Task :: How do the lines below between the ones holding "O 9.85 0.458 8.459" and "Si 6.313 0.077 13.033", inclusive, read? Give them again exactly, with no other lines.

Stored items
==========
Relaxed structures: amorphous SiO2/HfO2 with an oxide layer of 75% Nb and 25% P

Each slab has the added oxide between SiO2 below and HfO2 above. Learned potentials melted, quenched and relaxed it. DFT then relaxed only its middle, for up to 12 steps.

A slab (Hf24Nb6O116P2Si24), relaxed in r2SCAN:
172
Lattice="10.5 0 0 0 10.5 0 0 0 30" pbc="T T F"
O 3.967 4.629 5.152
O 3.258 1.998 5.387
O 1.226 3.705 5.443
O 4.621 7.228 5.485
Si 2.859 3.557 5.747
O 6.643 5.344 5.815
Si 5.016 5.669 5.899
O 6.356 9.007 6.149
O 9.648 1.973 6.215
O 9.304 4.615 6.195
O 3.869 9.921 6.204
O 8.404 7.239 6.253
Si 10.417 3.417 6.426
Si 4.815 8.59 6.419
O 8.76 9.915 6.376
Si 3.644 0.997 6.634
Si 8.084 5.656 6.58
Si 7.81 8.662 6.781
Si 8.967 0.831 7.164
O 5.014 1.647 7.223
O 2.965 3.715 7.358
O 4.716 5.544 7.477
O 7.546 1.38 7.722
O 2.458 1.23 7.776
O 0.539 3.223 7.944
O 4.599 8.04 7.948
O 2.336 6.853 8.132
O 8.011 5.58 8.208
Si 2.073 2.758 8.311
Si 6.07 1.26 8.37
Si 3.93 6.607 8.374
O 7.625 8.585 8.414
O 9.85 0.458 8.459
O 5.637 10.237 8.738
O 10.43 6.488 8.932
O 0.984 8.976 9.024
Si 6.179 8.804 9.115
Si 1.236 7.395 9.197
Si 9.068 5.768 9.445
O 5.98 2.317 9.538
Si 0.079 10.179 9.738
O 2.622 2.948 9.78
O 4.113 6.28 9.907
O 9.261 4.286 10.067
O 0.95 0.873 10.439
O 5.997 8.212 10.523
O 8.48 6.713 10.609
O 1.872 7.212 10.638
O 9.74 9.611 11.03
Si 6.048 2.336 11.155
Si 3.089 3.252 11.306
Si 3.09 6.375 11.351
O 2.858 4.792 11.535
O 6.183 0.784 11.566
O 4.637 2.933 11.626
O 7.355 3.169 11.602
Si 8.881 3.727 11.557
Si 0.739 1.59 11.899
O 9.949 2.579 11.895
Si 5.705 7.739 12.103
O 2.106 2.371 12.241
Si 8.402 6.512 12.233
O 4.274 7.104 12.196
O 8.949 5.019 12.546
O 6.837 6.708 12.56
O 2.084 6.595 12.843
Si 6.313 0.077 13.033
O 0.459 0.475 13.049
O 9.261 7.67 12.975
O 5.712 9.084 12.952
Nb 9.623 9.556 13.112
O 7.959 10.355 13.084
O 5.473 0.923 14.078
O 0.863 8.722 14.296
Nb 1.786 7.053 14.5
O 1.165 5.209 15.011
O 9.471 9.966 15.132
O 3.355 7.607 15.201
O 2.98 0.049 15.262
O 7.538 5.362 15.319
O 9.422 3.544 15.483
O 6.795 9.941 15.66
Nb 1.237 10.227 15.708
Nb 4.961 0.158 15.884
P 8.591 4.734 16.09
O 0.661 1.444 16.34
Si 8.259 10.077 16.295
P 0.773 5.38 16.502
O 9.761 5.83 16.463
==========
Task solution ::
O 9.85 0.458 8.459
O 5.637 10.237 8.738
O 10.43 6.488 8.932
O 0.984 8.976 9.024
Si 6.179 8.804 9.115
Si 1.236 7.395 9.197
Si 9.068 5.768 9.445
O 5.98 2.317 9.538
Si 0.079 10.179 9.738
O 2.622 2.948 9.78
O 4.113 6.28 9.907
O 9.261 4.286 10.067
O 0.95 0.873 10.439
O 5.997 8.212 10.523
O 8.48 6.713 10.609
O 1.872 7.212 10.638
O 9.74 9.611 11.03
Si 6.048 2.336 11.155
Si 3.089 3.252 11.306
Si 3.09 6.375 11.351
O 2.858 4.792 11.535
O 6.183 0.784 11.566
O 4.637 2.933 11.626
O 7.355 3.169 11.602
Si 8.881 3.727 11.557
Si 0.739 1.59 11.899
O 9.949 2.579 11.895
Si 5.705 7.739 12.103
O 2.106 2.371 12.241
Si 8.402 6.512 12.233
O 4.274 7.104 12.196
O 8.949 5.019 12.546
O 6.837 6.708 12.56
O 2.084 6.595 12.843
Si 6.313 0.077 13.033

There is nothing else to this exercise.